**EXERCISE DETAILS:**
I need the number of lines in the data that contain the word "most", and nothing beyond it.
··· DATA TO PROCESS ···
| crystal | symmetry | case | method | result |
|---|---|---|---|---|
| Cd4Mg2SeS5 | #156 | - | MACE-MPA-0+D3(BJ) (machine-learned potential) | elastic constant C44 10.73 GPa; Poisson's ratio (Hill average) 0.390; longitudinal speed of sound in a polycrystal 4.223 km/s; transverse speed of sound in a polycrystal 1.794 km/s; elastic Debye temperature 206.9 K |
| Ti2NbVO8 | #8 | -2% (001) biaxial strain | GGA-PBEsol | largest spin moment on one atom 1.279 μB; energy relative to the unstrained cell 10.89 meV/atom; mean in-plane stress, positive in tension -6.881 GPa |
wolframite-type MnReO4 [P2/c] by r2SCAN+U => site magnetic moment (max.) 4.15 μ_B, magnitude of the spin polarisation of the Fermi-level density of states 100 %
YbIrAs [P-62m] by r2SCAN => site magnetic moment (max.) 0.28 μ_B, saturation magnetic polarisation J_s 0.06 T, magnitude of the spin polarisation of the Fermi-level density of states 81 %, energy by which FM order is favored over the best competing order 1 meV per magnetic atom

Formula  Space group  Case  Functional  Remark  Formation energy per atom [eV/atom]  expt.
ordered Sn₀.₂₅Si₀.₂₅Ge₀.₅  R3m, No. 160  -  PBE+D3(BJ)  doubtful: it includes the strain energy of another functional's geometry  0.09  -
SnMgTiTe4  R3m  -  DFT (LDA)  doubtful: it includes the strain energy of another functional's geometry  -0.45  -
ZrInC₂  P2/m, No. 10  -  DFT-PBEsol  -  0.40  -
Hf2Zr3N5  C2/m  -  DFT-PBE  -  -1.77  -
Te5Se  C2  -  MACE-MPA-0+D3(BJ) (machine-learned potential)  doubtful  0.00  -
Al₂ScGaO₆  Cm, No. 8  -  SevenNet-l3i5 (machine-learned potential)  -  -2.76  -
SrCu₂S₂  I4/mmm, No. 139  -  DFT-PBEsol  -  -0.96  -
Pt₂SSe₂Te  P3m1, No. 156  two-dimensional crystal, 1 layer  PBE+D3(BJ)  -  -0.26  -
TaAs2  C2/m  -  DFT (r2SCAN)  doubtful: it includes the strain energy of another functional's geometry  -0.53  -
Hf₃CoPd₂Ge₃  Amm2, No. 38  -  MACE-MPA-0 (machine-learned potential)  -  -0.75  -
SnPbGeSiO₈  Pmmm, No. 47  -  MACE-MPA-0 (machine-learned potential)  -  -1.64  -
SrCa5SnGeO2  Amm2  -  DFT (r2SCAN)  doubtful: it includes the strain energy of another functional's geometry  -1.74  -
KNaSbNbO₆  F4̄3m, No. 216  -  RPBE  -  -1.85  -
Ti₄TaNbRu₆  Amm2, No. 38  -  MS2  doubtful: it includes the strain energy of another functional's geometry  -0.63  -
ThHg₂  P6₃/mmc, No. 194  -  PET-OMat-S (machine-learned potential)  -  -0.27  -
NiS  Fm3̄m, No. 225  -  DFT-PBEsol  -  -0.32  NiS (millerite, R3m): formation enthalpy = -82 kJ/mol, or -0.425 eV/atom (298.15 K)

According to hybrid DFT (HSE06), C at the Al position paired with the O self-interstitial (C$_{\mathrm{Al}}$–O$_{\mathrm{i}}$) in alpha-aluminum oxide (charge +2, spin 1/2, about C1 symmetry, nucleus: Al with 6 O at 1.79 to 2.10 Å, 1.93 Å from the atom with the most spin) (remark: the isotropic part lacks core polarization) has an aluminum-27 A-tensor principal value closest to zero of -12.2 MHz, an aluminum-27 A-tensor principal value ranked second by magnitude of -15.1 MHz and a largest-magnitude principal component of A(²⁷Al) of -15.3 MHz.

According to hybrid DFT (HSE06), antisite N on the Al sublattice (N$_{\mathrm{Al}}$) in AlN (aluminum nitride) (charge -1, spin 1/2, about Cs symmetry, nucleus: Al with 4 N at 1.85 to 1.92 Å, 2.98 Å from the atom with the most spin, mean of 2 alike) (remark: the isotropic part lacks core polarization) has an aluminum-27 A-tensor principal value closest to zero of -2.90 MHz, an aluminum-27 A-tensor principal value ranked second by magnitude of -4.68 MHz and a largest-magnitude principal component of A(²⁷Al) of -5.12 MHz.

First-principles data

YGaAl3N5 (space group Imm2, No. 44), +0.5% biaxial strain in the (100) plane
functional: r2SCAN
atomic volume: 12.0 Å³/atom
···
**RESULT:**
2